Task item -> Write out, from the entries below, exactly the lines that run between the lines holding "tension 1.986 GPa" and "tension 1.259 GPa", inclusive, and stop there.

Exercise inputs ->
○ ○ ○ ○ ○

DFT results

Compound	Symmetry	System	Method	Remark	Result
ordered Cd0.5Zn0.5O	P-4m2	strained +3% in shear between [110] and [001]	WC	-	energy relative to the unstrained cell 1.289 meV/atom; shear stress 1.107 GPa
Al3 Ga1 In2 N6	Cm	biaxial ε_∥ = -0.75%, (001) plane	PET-MAD-S 1.6 (machine-learned potential)	-	energy relative to the unstrained cell 1.392 meV/atom; mean in-plane stress, positive in tension -2.506 GPa
Nb2Mo4IrPt	Pm	-0.8% uniaxial strain along [010]	PET-OMAD-S (machine-learned potential)	-	energy relative to the unstrained cell 1.154 meV/atom; uniaxial stress, positive in tension -2.913 GPa
rhombohedral Sb	R-3m	+2% biaxial strain in the (0001) plane	LDA	-	energy relative to the unstrained cell 7.297 meV/atom; mean in-plane stress, positive in tension 1.980 GPa
Pb2 S1 Se5 Sn4	Cm	uniaxial strain ∥ [001]: -1.5%	MACE-MPA-0 (machine-learned potential)	-	energy relative to the unstrained cell 0.717 meV/atom; uniaxial stress, positive in tension -0.543 GPa
C4 Mo3 Si2 Ti3	P3m1	biaxially strained by +1.6% in the (0001) plane, cell otherwise fixed	PET-OMAD-S (machine-learned potential)	-	energy relative to the unstrained cell 7.915 meV/atom; mean in-plane stress, positive in tension 6.544 GPa
O2 Pb1 Zn1	P4mm	under uniaxial strain of +2.4% in the [110] direction, other dimensions fixed	rVV10	doubtful: it includes the strain energy of another functional's geometry	energy relative to the unstrained cell 0.036 meV/atom
cubic BTO	Pm-3m	biaxial ε_∥ = +1%, (001) plane	rigid-ion Morse (force field)	-	energy relative to the unstrained cell 1.611 meV/atom; mean in-plane stress, positive in tension 1.986 GPa
ferruccite (sodium fluoroborate)	Cmcm	biaxial ε_∥ = -0.5%, (100) plane	SevenNet-0+D3(BJ) (machine-learned potential)	-	energy relative to the unstrained cell 0.137 meV/atom; mean in-plane stress, positive in tension -0.375 GPa
Al1 Ga1 P1 Sb1	Pmm2	biaxial ε_∥ = +1%, (010) plane	PET-OMat-S+D3(BJ) (machine-learned potential)	-	energy relative to the unstrained cell 1.884 meV/atom; mean in-plane stress, positive in tension 1.259 GPa
Ca3 Hg2 Sn2 Sr1	P-4m2	uniaxial strain ∥ [001]: +1.5%	PET-MAD-S 1.6 (machine-learned potential)	-	energy relative to the unstrained cell 1.691 meV/atom; uniaxial stress, positive in tension 1.241 GPa
C7 Nb3 Ta2 V2	R3m	uniaxial strain ∥ [0001]: -2%	PET-OMat-S (machine-learned potential)	-	energy relative to the unstrained cell 5.271 meV/atom; uniaxial stress, positive in tension -7.753 GPa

○ ○ ○ ○ ○

Output of the task ->
cubic BTO	Pm-3m	biaxial ε_∥ = +1%, (001) plane	rigid-ion Morse (force field)	-	energy relative to the unstrained cell 1.611 meV/atom; mean in-plane stress, positive in tension 1.986 GPa
ferruccite (sodium fluoroborate)	Cmcm	biaxial ε_∥ = -0.5%, (100) plane	SevenNet-0+D3(BJ) (machine-learned potential)	-	energy relative to the unstrained cell 0.137 meV/atom; mean in-plane stress, positive in tension -0.375 GPa
Al1 Ga1 P1 Sb1	Pmm2	biaxial ε_∥ = +1%, (010) plane	PET-OMat-S+D3(BJ) (machine-learned potential)	-	energy relative to the unstrained cell 1.884 meV/atom; mean in-plane stress, positive in tension 1.259 GPa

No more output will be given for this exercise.